*Instructions for the task:* For the entries below, repeat exactly each line starting with the one that contains "Values estimated by a neural network (not" and going on through the one that contains "ML-r2SCAN with HSE06 band edges predicts that c-BN(110)", and no others.

══════════

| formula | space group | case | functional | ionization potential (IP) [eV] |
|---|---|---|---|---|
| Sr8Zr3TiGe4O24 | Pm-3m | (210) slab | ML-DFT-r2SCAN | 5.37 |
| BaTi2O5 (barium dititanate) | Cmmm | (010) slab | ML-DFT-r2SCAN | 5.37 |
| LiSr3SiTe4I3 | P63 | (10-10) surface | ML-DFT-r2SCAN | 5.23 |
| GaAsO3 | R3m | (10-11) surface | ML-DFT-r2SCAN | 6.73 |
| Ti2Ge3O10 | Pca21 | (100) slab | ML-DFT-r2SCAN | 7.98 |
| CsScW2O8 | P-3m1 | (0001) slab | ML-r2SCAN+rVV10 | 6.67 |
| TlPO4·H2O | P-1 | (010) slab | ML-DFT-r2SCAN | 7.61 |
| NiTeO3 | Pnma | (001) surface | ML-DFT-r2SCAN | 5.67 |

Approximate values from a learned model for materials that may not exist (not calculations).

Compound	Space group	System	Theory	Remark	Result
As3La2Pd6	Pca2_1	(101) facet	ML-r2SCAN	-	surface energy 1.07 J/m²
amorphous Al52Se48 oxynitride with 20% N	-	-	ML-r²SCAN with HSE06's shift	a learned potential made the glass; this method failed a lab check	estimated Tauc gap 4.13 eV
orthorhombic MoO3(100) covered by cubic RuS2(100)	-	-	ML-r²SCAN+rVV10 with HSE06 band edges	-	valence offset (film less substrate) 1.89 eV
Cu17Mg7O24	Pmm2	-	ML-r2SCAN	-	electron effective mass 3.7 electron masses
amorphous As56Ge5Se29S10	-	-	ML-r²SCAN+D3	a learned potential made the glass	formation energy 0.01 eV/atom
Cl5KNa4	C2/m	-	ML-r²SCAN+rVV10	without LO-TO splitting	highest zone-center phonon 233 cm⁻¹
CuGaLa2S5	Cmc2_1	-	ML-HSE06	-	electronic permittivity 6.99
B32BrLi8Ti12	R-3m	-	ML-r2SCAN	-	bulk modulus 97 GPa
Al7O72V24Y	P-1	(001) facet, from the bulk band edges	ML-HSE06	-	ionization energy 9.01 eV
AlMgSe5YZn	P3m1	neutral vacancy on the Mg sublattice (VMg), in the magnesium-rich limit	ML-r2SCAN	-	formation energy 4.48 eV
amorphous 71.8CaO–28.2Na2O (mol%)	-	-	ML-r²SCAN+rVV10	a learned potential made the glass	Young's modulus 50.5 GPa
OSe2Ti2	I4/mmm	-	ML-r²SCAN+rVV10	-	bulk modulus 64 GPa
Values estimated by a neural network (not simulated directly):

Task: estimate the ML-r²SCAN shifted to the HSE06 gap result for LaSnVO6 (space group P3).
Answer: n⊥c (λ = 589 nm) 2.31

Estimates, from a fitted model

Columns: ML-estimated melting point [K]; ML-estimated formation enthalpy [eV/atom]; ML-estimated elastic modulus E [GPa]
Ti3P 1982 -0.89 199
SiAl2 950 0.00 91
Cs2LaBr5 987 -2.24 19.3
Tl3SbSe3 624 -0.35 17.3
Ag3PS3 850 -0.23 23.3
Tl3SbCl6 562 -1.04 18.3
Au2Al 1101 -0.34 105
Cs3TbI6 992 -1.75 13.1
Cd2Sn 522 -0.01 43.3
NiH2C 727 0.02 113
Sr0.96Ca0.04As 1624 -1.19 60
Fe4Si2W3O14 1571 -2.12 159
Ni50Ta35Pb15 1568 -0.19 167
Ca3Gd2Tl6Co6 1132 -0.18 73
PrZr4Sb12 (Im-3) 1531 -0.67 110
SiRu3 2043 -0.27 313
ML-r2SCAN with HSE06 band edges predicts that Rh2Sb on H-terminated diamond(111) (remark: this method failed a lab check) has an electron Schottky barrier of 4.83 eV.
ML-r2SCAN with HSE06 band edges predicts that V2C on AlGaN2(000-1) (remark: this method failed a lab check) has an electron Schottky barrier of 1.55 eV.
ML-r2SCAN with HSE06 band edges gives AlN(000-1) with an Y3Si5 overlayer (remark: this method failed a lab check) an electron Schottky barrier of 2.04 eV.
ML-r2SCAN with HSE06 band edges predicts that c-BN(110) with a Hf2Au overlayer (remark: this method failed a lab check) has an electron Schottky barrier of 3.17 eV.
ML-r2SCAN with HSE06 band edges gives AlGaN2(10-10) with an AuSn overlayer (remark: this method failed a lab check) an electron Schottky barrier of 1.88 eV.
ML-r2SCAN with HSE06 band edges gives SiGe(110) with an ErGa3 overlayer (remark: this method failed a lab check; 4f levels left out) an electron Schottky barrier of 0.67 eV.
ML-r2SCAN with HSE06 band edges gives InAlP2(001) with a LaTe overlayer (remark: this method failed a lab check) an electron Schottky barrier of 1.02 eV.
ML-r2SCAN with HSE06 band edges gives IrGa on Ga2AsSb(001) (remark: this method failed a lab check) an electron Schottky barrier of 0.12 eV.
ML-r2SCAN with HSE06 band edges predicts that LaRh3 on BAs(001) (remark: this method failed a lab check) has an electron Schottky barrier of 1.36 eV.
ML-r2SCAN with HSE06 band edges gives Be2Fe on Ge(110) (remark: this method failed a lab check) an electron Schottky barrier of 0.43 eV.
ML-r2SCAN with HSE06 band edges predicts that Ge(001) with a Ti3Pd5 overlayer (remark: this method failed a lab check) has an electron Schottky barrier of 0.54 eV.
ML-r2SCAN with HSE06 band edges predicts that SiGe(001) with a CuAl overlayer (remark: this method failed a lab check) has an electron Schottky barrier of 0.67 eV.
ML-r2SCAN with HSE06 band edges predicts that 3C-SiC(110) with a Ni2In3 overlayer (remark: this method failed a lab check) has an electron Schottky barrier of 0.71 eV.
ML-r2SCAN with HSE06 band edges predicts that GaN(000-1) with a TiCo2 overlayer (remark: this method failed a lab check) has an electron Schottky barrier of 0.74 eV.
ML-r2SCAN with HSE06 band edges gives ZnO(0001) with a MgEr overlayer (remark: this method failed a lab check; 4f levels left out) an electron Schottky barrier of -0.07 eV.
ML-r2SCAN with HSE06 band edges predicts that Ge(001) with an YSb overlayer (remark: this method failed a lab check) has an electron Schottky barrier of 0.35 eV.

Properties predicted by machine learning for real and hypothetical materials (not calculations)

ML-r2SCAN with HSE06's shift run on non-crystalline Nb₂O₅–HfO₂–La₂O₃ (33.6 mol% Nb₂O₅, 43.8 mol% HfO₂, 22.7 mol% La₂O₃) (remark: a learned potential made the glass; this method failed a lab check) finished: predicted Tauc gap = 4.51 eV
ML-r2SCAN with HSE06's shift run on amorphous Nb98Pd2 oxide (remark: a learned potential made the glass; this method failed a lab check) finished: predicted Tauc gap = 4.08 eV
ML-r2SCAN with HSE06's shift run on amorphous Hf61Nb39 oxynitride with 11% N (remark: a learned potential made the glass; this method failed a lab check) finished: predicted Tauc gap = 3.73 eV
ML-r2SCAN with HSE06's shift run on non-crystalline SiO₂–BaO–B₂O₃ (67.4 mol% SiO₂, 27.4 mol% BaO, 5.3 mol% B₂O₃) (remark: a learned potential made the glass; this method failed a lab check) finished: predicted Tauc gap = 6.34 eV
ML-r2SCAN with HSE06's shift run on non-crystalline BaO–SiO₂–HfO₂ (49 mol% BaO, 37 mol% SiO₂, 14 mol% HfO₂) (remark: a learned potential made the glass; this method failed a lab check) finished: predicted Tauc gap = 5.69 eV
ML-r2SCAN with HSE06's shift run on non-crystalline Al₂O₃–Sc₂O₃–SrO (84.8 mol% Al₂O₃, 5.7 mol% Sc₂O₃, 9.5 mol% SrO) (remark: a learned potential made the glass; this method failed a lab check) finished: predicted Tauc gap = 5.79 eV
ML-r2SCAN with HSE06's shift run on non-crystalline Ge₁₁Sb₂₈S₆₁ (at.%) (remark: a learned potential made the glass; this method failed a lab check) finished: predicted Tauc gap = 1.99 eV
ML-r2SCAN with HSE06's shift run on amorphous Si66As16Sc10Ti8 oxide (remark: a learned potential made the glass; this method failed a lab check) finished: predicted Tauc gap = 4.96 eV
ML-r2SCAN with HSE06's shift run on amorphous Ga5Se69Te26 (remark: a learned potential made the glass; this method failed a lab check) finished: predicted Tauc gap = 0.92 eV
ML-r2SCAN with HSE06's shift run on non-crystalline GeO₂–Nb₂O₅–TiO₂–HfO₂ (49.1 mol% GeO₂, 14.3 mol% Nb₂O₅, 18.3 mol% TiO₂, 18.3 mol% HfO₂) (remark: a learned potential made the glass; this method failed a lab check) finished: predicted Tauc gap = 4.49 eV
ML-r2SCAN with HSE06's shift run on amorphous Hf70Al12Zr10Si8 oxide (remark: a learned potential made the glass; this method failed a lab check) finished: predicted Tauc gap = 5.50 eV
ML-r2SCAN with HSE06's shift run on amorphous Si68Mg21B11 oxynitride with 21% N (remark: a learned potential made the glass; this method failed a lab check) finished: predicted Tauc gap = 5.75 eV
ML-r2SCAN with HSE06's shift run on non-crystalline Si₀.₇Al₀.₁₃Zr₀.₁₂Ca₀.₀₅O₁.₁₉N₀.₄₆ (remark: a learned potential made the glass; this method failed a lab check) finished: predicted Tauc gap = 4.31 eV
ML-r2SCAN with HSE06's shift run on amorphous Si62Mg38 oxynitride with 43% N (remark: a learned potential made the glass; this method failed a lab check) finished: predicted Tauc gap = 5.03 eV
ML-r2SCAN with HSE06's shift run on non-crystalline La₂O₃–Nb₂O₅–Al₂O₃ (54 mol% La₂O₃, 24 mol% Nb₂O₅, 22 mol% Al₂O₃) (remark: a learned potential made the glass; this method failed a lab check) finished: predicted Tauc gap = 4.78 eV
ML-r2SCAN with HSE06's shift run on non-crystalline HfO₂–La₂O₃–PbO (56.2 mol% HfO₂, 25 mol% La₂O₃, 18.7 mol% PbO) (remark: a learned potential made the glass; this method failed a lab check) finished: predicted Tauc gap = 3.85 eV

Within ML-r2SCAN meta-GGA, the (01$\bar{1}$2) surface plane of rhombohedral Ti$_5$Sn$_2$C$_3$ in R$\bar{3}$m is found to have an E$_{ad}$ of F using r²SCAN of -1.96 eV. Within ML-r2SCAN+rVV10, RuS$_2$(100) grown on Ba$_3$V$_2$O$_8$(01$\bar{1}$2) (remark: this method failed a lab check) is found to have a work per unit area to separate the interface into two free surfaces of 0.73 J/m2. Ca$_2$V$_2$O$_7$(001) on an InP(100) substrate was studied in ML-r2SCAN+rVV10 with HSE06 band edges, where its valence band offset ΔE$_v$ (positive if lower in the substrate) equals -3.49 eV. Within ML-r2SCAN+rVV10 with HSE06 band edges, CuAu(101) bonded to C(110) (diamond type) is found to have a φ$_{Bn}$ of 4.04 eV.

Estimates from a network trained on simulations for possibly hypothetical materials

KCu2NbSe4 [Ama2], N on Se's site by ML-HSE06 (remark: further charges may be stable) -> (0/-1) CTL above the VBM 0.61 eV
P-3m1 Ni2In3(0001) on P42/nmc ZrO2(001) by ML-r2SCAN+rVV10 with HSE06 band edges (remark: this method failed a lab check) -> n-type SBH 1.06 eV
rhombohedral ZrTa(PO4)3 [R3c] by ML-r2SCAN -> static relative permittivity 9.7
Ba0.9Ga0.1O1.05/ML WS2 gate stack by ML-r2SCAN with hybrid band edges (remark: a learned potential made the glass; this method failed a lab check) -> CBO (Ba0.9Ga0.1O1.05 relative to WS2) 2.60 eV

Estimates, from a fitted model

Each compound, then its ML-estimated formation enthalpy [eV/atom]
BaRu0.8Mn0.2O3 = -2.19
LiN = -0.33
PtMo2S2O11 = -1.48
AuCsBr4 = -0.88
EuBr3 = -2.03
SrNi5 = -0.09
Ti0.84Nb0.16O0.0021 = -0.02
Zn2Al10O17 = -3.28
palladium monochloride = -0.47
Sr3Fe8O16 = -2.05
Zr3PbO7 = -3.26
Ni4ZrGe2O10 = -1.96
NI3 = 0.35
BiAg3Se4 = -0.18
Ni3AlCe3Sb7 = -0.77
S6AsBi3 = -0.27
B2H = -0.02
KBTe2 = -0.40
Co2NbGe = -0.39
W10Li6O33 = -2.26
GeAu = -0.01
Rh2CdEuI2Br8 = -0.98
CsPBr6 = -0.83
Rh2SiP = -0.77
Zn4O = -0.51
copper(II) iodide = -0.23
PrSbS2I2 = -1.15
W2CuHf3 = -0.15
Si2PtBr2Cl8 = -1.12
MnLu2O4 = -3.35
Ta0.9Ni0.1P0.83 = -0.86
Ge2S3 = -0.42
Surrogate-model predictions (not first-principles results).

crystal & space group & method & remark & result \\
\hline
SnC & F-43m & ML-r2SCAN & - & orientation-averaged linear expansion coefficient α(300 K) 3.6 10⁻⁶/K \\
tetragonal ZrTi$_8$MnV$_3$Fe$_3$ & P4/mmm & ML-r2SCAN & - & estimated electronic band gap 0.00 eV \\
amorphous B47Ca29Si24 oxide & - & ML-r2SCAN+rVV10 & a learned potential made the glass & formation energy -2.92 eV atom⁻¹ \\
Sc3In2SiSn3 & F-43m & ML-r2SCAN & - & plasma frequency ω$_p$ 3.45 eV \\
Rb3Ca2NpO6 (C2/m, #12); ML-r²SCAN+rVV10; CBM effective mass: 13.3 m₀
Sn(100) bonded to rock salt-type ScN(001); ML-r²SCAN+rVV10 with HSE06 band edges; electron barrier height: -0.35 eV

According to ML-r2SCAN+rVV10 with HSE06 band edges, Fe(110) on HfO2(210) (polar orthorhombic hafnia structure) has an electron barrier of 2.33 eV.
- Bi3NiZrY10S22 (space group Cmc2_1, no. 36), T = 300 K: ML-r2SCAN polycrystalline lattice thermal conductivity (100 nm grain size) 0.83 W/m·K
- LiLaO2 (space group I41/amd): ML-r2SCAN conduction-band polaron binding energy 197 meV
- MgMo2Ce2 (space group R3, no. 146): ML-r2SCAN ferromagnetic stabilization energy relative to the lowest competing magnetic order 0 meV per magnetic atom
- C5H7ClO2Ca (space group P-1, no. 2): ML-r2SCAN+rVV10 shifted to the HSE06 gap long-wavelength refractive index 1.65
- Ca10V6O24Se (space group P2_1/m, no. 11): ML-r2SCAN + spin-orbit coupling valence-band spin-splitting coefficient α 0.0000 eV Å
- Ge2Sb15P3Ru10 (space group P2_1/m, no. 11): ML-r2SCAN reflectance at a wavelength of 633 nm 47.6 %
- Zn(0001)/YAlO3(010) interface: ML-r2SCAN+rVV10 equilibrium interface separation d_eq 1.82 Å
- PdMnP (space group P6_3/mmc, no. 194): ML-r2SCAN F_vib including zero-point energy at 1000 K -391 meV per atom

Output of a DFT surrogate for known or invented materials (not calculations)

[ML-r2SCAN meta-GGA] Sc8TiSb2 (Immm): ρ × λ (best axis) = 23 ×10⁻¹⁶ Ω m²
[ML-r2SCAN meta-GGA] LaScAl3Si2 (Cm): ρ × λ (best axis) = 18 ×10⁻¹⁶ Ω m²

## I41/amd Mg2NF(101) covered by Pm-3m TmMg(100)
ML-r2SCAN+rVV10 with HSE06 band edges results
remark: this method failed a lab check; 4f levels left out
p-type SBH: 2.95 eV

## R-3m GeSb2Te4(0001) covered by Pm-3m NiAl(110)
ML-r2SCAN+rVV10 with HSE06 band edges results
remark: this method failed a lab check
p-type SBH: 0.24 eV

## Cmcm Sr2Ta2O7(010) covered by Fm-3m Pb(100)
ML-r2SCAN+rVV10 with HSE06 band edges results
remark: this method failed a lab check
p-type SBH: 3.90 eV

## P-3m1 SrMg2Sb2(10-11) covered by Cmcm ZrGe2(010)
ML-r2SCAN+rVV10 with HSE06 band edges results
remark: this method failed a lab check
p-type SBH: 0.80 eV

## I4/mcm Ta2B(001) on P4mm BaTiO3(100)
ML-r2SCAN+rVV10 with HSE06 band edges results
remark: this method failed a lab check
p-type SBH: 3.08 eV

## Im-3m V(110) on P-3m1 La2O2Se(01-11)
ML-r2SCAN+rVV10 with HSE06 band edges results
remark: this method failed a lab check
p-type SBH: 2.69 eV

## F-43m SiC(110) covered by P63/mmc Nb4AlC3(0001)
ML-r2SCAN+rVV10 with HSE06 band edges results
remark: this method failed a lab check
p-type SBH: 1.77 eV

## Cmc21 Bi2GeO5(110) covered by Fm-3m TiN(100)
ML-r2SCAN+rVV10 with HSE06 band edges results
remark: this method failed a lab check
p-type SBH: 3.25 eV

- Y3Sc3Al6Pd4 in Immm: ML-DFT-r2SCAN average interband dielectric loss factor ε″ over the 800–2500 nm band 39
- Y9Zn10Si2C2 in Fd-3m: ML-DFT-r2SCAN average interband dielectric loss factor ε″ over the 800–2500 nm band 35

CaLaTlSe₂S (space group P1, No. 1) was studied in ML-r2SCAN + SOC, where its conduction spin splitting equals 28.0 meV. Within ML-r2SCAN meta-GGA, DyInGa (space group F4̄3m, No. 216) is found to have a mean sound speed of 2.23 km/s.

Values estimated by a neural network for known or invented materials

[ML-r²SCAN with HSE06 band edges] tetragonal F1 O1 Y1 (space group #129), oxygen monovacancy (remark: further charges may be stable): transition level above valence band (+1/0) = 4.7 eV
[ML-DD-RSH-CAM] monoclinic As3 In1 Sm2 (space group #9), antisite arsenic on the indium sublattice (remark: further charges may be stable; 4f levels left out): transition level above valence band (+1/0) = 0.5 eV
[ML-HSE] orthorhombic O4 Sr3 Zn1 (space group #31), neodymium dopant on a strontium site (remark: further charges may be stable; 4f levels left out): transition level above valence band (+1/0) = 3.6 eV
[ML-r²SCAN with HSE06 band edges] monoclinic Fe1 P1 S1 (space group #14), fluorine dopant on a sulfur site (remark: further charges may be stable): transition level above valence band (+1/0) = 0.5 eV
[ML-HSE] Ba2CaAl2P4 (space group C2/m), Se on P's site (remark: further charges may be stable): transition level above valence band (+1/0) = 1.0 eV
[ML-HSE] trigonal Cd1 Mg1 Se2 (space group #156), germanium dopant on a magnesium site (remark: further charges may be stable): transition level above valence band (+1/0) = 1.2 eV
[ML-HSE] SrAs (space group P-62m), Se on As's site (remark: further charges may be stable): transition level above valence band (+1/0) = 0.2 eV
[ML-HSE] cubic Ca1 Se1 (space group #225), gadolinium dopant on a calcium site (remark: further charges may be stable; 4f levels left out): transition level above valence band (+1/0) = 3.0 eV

══════════

*Solved problem:*
Values estimated by a neural network (not simulated directly):

Task: estimate the ML-r²SCAN shifted to the HSE06 gap result for LaSnVO6 (space group P3).
Answer: n⊥c (λ = 589 nm) 2.31

Estimates, from a fitted model

Columns: ML-estimated melting point [K]; ML-estimated formation enthalpy [eV/atom]; ML-estimated elastic modulus E [GPa]
Ti3P 1982 -0.89 199
SiAl2 950 0.00 91
Cs2LaBr5 987 -2.24 19.3
Tl3SbSe3 624 -0.35 17.3
Ag3PS3 850 -0.23 23.3
Tl3SbCl6 562 -1.04 18.3
Au2Al 1101 -0.34 105
Cs3TbI6 992 -1.75 13.1
Cd2Sn 522 -0.01 43.3
NiH2C 727 0.02 113
Sr0.96Ca0.04As 1624 -1.19 60
Fe4Si2W3O14 1571 -2.12 159
Ni50Ta35Pb15 1568 -0.19 167
Ca3Gd2Tl6Co6 1132 -0.18 73
PrZr4Sb12 (Im-3) 1531 -0.67 110
SiRu3 2043 -0.27 313
ML-r2SCAN with HSE06 band edges predicts that Rh2Sb on H-terminated diamond(111) (remark: this method failed a lab check) has an electron Schottky barrier of 4.83 eV.
ML-r2SCAN with HSE06 band edges predicts that V2C on AlGaN2(000-1) (remark: this method failed a lab check) has an electron Schottky barrier of 1.55 eV.
ML-r2SCAN with HSE06 band edges gives AlN(000-1) with an Y3Si5 overlayer (remark: this method failed a lab check) an electron Schottky barrier of 2.04 eV.
ML-r2SCAN with HSE06 band edges predicts that c-BN(110) with a Hf2Au overlayer (remark: this method failed a lab check) has an electron Schottky barrier of 3.17 eV.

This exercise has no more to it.